| PROBLEM DETAILS |
Type again, exactly, the lines below from the start through the line that includes "With ML-r2SCAN+rVV10, we obtain for monoclinic Ag2MgSiS4".
** Opening DATASET ENTRIES block **
# Approximate values from a learned model for known or invented materials (not first-principles results)

With ML-r²SCAN, we obtain for orthorhombic RbLiGd2S4 [#63] a total (electronic + ionic) dielectric constant of 12.6.
With ML-r2SCAN+rVV10, we obtain for monoclinic Ag2MgSiS4 [#7] a total (electronic + ionic) dielectric constant of 7.6.
With ML-PBEsol+U, we obtain for Ti5Ir2O12 [C2/m] a total (electronic + ionic) dielectric constant of 43.6.
Calculations on monoclinic beryllium metaphosphate (BeP2O6) [#15] with ML-r2SCAN+U and HSE06 yield a total (electronic + ionic) dielectric constant of 4.91.
Calculations on InPa3N6 [P41] with ML-r2SCANh yield a total (electronic + ionic) dielectric constant of 37.6.
With ML-r2SCAN and r2SCAN+rVV10, we obtain for monoclinic KErP2S7 [#14] a total (electronic + ionic) dielectric constant of 8.3.
With ML-r2SCANh, we obtain for rhombohedral SrCa8As6 [#148] a total (electronic + ionic) dielectric constant of 13.6.
With ML-r²SCAN, we obtain for monoclinic HfSnO4 [#13] a total (electronic + ionic) dielectric constant of 15.8.
With ML-r²SCAN, we obtain for orthorhombic TiTe2F12 [#58] a total (electronic + ionic) dielectric constant of 8.8.
With ML-r²SCAN, we obtain for monoclinic MnZn12Sb3Se6Br5 [#4] a total (electronic + ionic) dielectric constant of 9.8.
With ML-r2SCAN+rVV10, we obtain for monoclinic K3Na3Bi2I12 [#11] a total (electronic + ionic) dielectric constant of 9.8.
Calculations on MnCr2UO8 [Cmmm] with ML-r2SCAN+U and HSE06 yield a total (electronic + ionic) dielectric constant of 18.0.
With ML-r²SCAN, we obtain for tetragonal SrThV2O8 [#119] a total (electronic + ionic) dielectric constant of 12.2.
With ML-PBEsol+U, we obtain for trigonal LaYIrO6 [#163] a total (electronic + ionic) dielectric constant of 26.1.
Calculations on orthorhombic BaCu(GeO3)F2 [#57] with ML-r2SCAN and HSE06 yield a total (electronic + ionic) dielectric constant of 10.4.
With ML-r²SCAN, we obtain for K3Au2O3 [I41/a] a total (electronic + ionic) dielectric constant of 8.0.
With ML-r2SCAN and r2SCAN+rVV10, we obtain for trigonal CdInPS [#156] a total (electronic + ionic) dielectric constant of 10.5.
With ML-r2SCAN and HSE06, we obtain for Ca3CdTe4 [P-43m] a total (electronic + ionic) dielectric constant of 6.9.
Calculations on monoclinic Sr2AcUO6 [#14] with ML-r2SCAN+U yield a total (electronic + ionic) dielectric constant of 19.8.
With ML-r2SCAN+U and HSE06, we obtain for Rb8Fe2O7 [P21/c] a total (electronic + ionic) dielectric constant of 9.5.
Calculations on monoclinic Li2CrVS4 [#12] with ML-r2SCAN and r2SCAN+rVV10 yield a total (electronic + ionic) dielectric constant of 18.7.
Calculations on orthorhombic InAl2As3 [#36] with ML-r²SCAN yield a total (electronic + ionic) dielectric constant of 11.4.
** Closing DATASET ENTRIES block **
| RESPONSE TO THIS TASK |
# Approximate values from a learned model for known or invented materials (not first-principles results)

With ML-r²SCAN, we obtain for orthorhombic RbLiGd2S4 [#63] a total (electronic + ionic) dielectric constant of 12.6.
With ML-r2SCAN+rVV10, we obtain for monoclinic Ag2MgSiS4 [#7] a total (electronic + ionic) dielectric constant of 7.6.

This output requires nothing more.